#### What is being asked
Find the line holding "ε_4s − E_F of occupied Ga" in the entries below. Give it again exactly, along with every line after it up to and including the line holding "count per Pd".

#### Task input
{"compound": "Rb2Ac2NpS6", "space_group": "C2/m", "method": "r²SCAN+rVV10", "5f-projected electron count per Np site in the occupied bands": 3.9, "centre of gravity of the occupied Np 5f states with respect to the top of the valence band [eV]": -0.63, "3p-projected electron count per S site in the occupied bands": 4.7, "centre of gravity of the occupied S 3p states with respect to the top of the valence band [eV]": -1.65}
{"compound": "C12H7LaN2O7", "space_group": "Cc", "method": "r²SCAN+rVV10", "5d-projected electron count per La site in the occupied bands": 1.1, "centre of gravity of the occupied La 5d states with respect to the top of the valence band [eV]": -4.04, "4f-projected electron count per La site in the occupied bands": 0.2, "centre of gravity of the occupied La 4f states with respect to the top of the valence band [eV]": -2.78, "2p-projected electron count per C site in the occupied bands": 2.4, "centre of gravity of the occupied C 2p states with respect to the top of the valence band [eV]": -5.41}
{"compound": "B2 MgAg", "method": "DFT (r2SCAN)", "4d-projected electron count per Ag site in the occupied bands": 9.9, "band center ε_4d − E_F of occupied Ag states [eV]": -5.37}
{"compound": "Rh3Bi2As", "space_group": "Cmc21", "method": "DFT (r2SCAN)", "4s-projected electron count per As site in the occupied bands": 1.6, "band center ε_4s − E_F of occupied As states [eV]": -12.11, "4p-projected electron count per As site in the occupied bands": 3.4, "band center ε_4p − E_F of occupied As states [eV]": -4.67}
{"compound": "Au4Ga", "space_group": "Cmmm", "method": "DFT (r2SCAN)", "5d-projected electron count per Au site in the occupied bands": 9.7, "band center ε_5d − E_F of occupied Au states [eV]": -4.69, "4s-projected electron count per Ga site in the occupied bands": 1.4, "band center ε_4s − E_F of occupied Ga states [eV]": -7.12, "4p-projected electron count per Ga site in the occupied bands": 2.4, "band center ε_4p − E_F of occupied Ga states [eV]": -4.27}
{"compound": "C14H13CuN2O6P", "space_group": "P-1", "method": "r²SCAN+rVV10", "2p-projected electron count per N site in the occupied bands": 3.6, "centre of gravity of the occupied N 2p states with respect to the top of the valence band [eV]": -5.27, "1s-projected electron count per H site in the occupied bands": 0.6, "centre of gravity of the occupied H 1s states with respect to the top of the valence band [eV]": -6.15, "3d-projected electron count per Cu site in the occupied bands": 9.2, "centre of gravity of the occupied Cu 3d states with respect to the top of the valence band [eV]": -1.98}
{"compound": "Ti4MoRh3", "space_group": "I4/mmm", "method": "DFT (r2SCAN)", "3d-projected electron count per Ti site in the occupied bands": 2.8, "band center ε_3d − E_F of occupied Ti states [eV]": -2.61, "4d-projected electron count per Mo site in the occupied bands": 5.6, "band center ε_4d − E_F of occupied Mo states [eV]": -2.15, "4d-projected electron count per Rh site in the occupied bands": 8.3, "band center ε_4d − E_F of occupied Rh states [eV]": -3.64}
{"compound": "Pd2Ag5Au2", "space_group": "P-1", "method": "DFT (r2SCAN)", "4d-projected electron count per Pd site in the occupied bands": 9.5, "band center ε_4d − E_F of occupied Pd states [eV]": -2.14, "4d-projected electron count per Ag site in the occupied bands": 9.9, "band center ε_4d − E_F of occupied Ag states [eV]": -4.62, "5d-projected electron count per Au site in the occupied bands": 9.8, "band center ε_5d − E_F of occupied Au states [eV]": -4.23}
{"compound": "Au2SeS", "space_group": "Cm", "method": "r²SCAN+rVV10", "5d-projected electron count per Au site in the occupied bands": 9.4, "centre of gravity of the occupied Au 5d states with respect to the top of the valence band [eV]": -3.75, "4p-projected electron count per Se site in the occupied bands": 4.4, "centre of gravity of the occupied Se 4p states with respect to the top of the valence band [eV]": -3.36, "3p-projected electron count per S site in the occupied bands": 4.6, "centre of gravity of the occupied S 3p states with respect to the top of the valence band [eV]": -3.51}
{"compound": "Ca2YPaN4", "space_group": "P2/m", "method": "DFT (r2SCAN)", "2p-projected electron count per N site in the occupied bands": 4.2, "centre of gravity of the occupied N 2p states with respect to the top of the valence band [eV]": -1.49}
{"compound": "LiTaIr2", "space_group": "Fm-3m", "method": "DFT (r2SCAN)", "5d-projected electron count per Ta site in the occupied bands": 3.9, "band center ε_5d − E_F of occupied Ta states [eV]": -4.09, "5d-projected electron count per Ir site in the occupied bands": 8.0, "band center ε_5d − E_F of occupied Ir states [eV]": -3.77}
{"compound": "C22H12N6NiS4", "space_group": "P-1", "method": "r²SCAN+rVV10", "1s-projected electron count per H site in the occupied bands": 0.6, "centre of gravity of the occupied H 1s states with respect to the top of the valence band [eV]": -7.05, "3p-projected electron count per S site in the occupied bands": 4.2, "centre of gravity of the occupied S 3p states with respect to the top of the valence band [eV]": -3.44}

#### Finished task
{"compound": "Au4Ga", "space_group": "Cmmm", "method": "DFT (r2SCAN)", "5d-projected electron count per Au site in the occupied bands": 9.7, "band center ε_5d − E_F of occupied Au states [eV]": -4.69, "4s-projected electron count per Ga site in the occupied bands": 1.4, "band center ε_4s − E_F of occupied Ga states [eV]": -7.12, "4p-projected electron count per Ga site in the occupied bands": 2.4, "band center ε_4p − E_F of occupied Ga states [eV]": -4.27}
{"compound": "C14H13CuN2O6P", "space_group": "P-1", "method": "r²SCAN+rVV10", "2p-projected electron count per N site in the occupied bands": 3.6, "centre of gravity of the occupied N 2p states with respect to the top of the valence band [eV]": -5.27, "1s-projected electron count per H site in the occupied bands": 0.6, "centre of gravity of the occupied H 1s states with respect to the top of the valence band [eV]": -6.15, "3d-projected electron count per Cu site in the occupied bands": 9.2, "centre of gravity of the occupied Cu 3d states with respect to the top of the valence band [eV]": -1.98}
{"compound": "Ti4MoRh3", "space_group": "I4/mmm", "method": "DFT (r2SCAN)", "3d-projected electron count per Ti site in the occupied bands": 2.8, "band center ε_3d − E_F of occupied Ti states [eV]": -2.61, "4d-projected electron count per Mo site in the occupied bands": 5.6, "band center ε_4d − E_F of occupied Mo states [eV]": -2.15, "4d-projected electron count per Rh site in the occupied bands": 8.3, "band center ε_4d − E_F of occupied Rh states [eV]": -3.64}
{"compound": "Pd2Ag5Au2", "space_group": "P-1", "method": "DFT (r2SCAN)", "4d-projected electron count per Pd site in the occupied bands": 9.5, "band center ε_4d − E_F of occupied Pd states [eV]": -2.14, "4d-projected electron count per Ag site in the occupied bands": 9.9, "band center ε_4d − E_F of occupied Ag states [eV]": -4.62, "5d-projected electron count per Au site in the occupied bands": 9.8, "band center ε_5d − E_F of occupied Au states [eV]": -4.23}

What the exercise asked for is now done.